§ **About this task**: Word for word, repeat each of the records below.

§ **Extracted records**:
Relaxed structures: Ge in Ni

A learned potential found and relaxed each structure, and DFT relaxed its atoms further wherever its forces called for that.

A periodic bicrystal of Ni with high-angle grain boundaries, with one Ge atom (GeNi99), relaxed in r2SCAN:
100
Lattice="7.3788 -2.4596 0 2.4596 7.3788 0 0 0 17.9104" pbc="T T T"
Ni 2.441 0.01 0.017
Ni 4.921 0.006 0.016
Ni 7.355 -0.012 0.018
Ni 2.459 2.444 0.017
Ni 4.907 2.456 0.017
Ni 7.361 2.471 0.017
Ni 2.46 4.925 0.018
Ni 4.894 4.906 0.019
Ni 7.379 4.904 0.019
Ni 9.826 4.916 0.018
Ni 8.601 1.226 1.709
Ni 6.141 6.146 1.709
Ni 6.149 -1.248 1.774
Ni 1.203 1.217 1.77
Ni 3.695 1.24 1.772
Ni 6.126 1.245 1.768
Ni 3.689 3.671 1.774
Ni 6.123 3.678 1.77
Ni 8.615 3.7 1.774
Ni 3.667 6.164 1.769
Ni 2.507 -0.002 3.441
Ni 7.364 0.059 3.442
Ni 7.425 2.455 3.438
Ni 2.453 4.863 3.449
Ni 4.905 4.98 3.442
Ni 4.912 -0.056 3.45
Ni 2.389 2.45 3.455
Ni 7.309 4.908 3.456
Ni 7.375 -2.452 3.663
Ni 4.913 2.468 3.661
Ni 3.697 -1.204 5.318
Ni 8.613 1.257 5.315
Ni 7.112 -0.75 5.537
Ni 1.692 0.323 5.53
Ni 5.221 0.814 5.526
Ni 3.258 2.217 5.537
Ni 6.611 2.789 5.525
Ni 4.651 4.17 5.538
Ni 8.181 4.676 5.536
Ni 2.759 5.73 5.525
Ni 5.409 -0.953 7.21
Ni 3.465 0.508 7.199
Ni 6.926 1.028 7.201
Ni 1.484 2.023 7.211
Ni 8.383 2.969 7.204
Ni 2.945 3.971 7.205
Ni 6.406 4.478 7.207
Ni 4.461 5.943 7.208
Ni 0.011 0.033 7.266
Ni 4.938 2.495 7.269
Ni 3.709 -1.2 8.956
Ni 7.143 -0.686 8.963
Ni 1.743 0.285 8.952
Ni 5.196 0.767 8.955
Ni 8.621 1.27 8.962
Ni 3.196 2.254 8.956
Ni 6.675 2.751 8.961
Ni 4.685 4.232 8.962
Ni 8.122 4.706 8.964
Ni 2.725 5.676 8.961
Ni 5.422 -0.956 10.727
Ni 0.019 0.03 10.663
Ni 6.926 1.038 10.728
Ni 1.472 2.03 10.722
Ni 4.949 2.51 10.662
Ni 8.384 2.973 10.726
Ni 2.941 3.971 10.719
Ni 6.412 4.482 10.722
Ni 4.452 5.935 10.727
Ge 3.474 0.501 10.756
Ni 7.114 -0.747 12.402
Ni 1.672 0.325 12.431
Ni 5.25 0.83 12.439
Ni 3.255 2.249 12.409
Ni 6.618 2.803 12.416
Ni 4.656 4.177 12.399
Ni 8.188 4.681 12.404
Ni 2.756 5.727 12.415
Ni 3.708 -1.223 12.648
Ni 8.609 1.256 12.624
Ni 4.908 2.469 14.282
Ni 9.829 4.922 14.287
Ni 4.911 -0.057 14.504
Ni 2.504 -0.013 14.513
Ni 7.361 0.057 14.5
Ni 2.381 2.437 14.493
Ni 7.423 2.452 14.504
Ni 2.453 4.854 14.491
Ni 7.312 4.902 14.492
Ni 4.904 4.971 14.504
Ni 6.149 -1.25 16.173
Ni 1.199 1.213 16.178
Ni 3.694 1.238 16.172
Ni 6.127 1.245 16.177
Ni 8.6 1.223 16.235
Ni 3.687 3.669 16.171
Ni 6.121 3.676 16.177
Ni 8.614 3.696 16.172
Ni 6.141 6.14 16.237
Ni 3.665 6.158 16.178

§ **Solved exercise**:
Relaxed structures: Ge in Ni

A learned potential found and relaxed each structure, and DFT relaxed its atoms further wherever its forces called for that.

A periodic bicrystal of Ni with high-angle grain boundaries, with one Ge atom (GeNi99), relaxed in r2SCAN:
100
Lattice="7.3788 -2.4596 0 2.4596 7.3788 0 0 0 17.9104" pbc="T T T"
Ni 2.441 0.01 0.017
Ni 4.921 0.006 0.016
Ni 7.355 -0.012 0.018
Ni 2.459 2.444 0.017
Ni 4.907 2.456 0.017
Ni 7.361 2.471 0.017
Ni 2.46 4.925 0.018
Ni 4.894 4.906 0.019
Ni 7.379 4.904 0.019
Ni 9.826 4.916 0.018
Ni 8.601 1.226 1.709
Ni 6.141 6.146 1.709
Ni 6.149 -1.248 1.774
Ni 1.203 1.217 1.77
Ni 3.695 1.24 1.772
Ni 6.126 1.245 1.768
Ni 3.689 3.671 1.774
Ni 6.123 3.678 1.77
Ni 8.615 3.7 1.774
Ni 3.667 6.164 1.769
Ni 2.507 -0.002 3.441
Ni 7.364 0.059 3.442
Ni 7.425 2.455 3.438
Ni 2.453 4.863 3.449
Ni 4.905 4.98 3.442
Ni 4.912 -0.056 3.45
Ni 2.389 2.45 3.455
Ni 7.309 4.908 3.456
Ni 7.375 -2.452 3.663
Ni 4.913 2.468 3.661
Ni 3.697 -1.204 5.318
Ni 8.613 1.257 5.315
Ni 7.112 -0.75 5.537
Ni 1.692 0.323 5.53
Ni 5.221 0.814 5.526
Ni 3.258 2.217 5.537
Ni 6.611 2.789 5.525
Ni 4.651 4.17 5.538
Ni 8.181 4.676 5.536
Ni 2.759 5.73 5.525
Ni 5.409 -0.953 7.21
Ni 3.465 0.508 7.199
Ni 6.926 1.028 7.201
Ni 1.484 2.023 7.211
Ni 8.383 2.969 7.204
Ni 2.945 3.971 7.205
Ni 6.406 4.478 7.207
Ni 4.461 5.943 7.208
Ni 0.011 0.033 7.266
Ni 4.938 2.495 7.269
Ni 3.709 -1.2 8.956
Ni 7.143 -0.686 8.963
Ni 1.743 0.285 8.952
Ni 5.196 0.767 8.955
Ni 8.621 1.27 8.962
Ni 3.196 2.254 8.956
Ni 6.675 2.751 8.961
Ni 4.685 4.232 8.962
Ni 8.122 4.706 8.964
Ni 2.725 5.676 8.961
Ni 5.422 -0.956 10.727
Ni 0.019 0.03 10.663
Ni 6.926 1.038 10.728
Ni 1.472 2.03 10.722
Ni 4.949 2.51 10.662
Ni 8.384 2.973 10.726
Ni 2.941 3.971 10.719
Ni 6.412 4.482 10.722
Ni 4.452 5.935 10.727
Ge 3.474 0.501 10.756
Ni 7.114 -0.747 12.402
Ni 1.672 0.325 12.431
Ni 5.25 0.83 12.439
Ni 3.255 2.249 12.409
Ni 6.618 2.803 12.416
Ni 4.656 4.177 12.399
Ni 8.188 4.681 12.404
Ni 2.756 5.727 12.415
Ni 3.708 -1.223 12.648
Ni 8.609 1.256 12.624
Ni 4.908 2.469 14.282
Ni 9.829 4.922 14.287
Ni 4.911 -0.057 14.504
Ni 2.504 -0.013 14.513
Ni 7.361 0.057 14.5
Ni 2.381 2.437 14.493
Ni 7.423 2.452 14.504
Ni 2.453 4.854 14.491
Ni 7.312 4.902 14.492
Ni 4.904 4.971 14.504
Ni 6.149 -1.25 16.173
Ni 1.199 1.213 16.178
Ni 3.694 1.238 16.172
Ni 6.127 1.245 16.177
Ni 8.6 1.223 16.235
Ni 3.687 3.669 16.171
Ni 6.121 3.676 16.177
Ni 8.614 3.696 16.172
Ni 6.141 6.14 16.237
Ni 3.665 6.158 16.178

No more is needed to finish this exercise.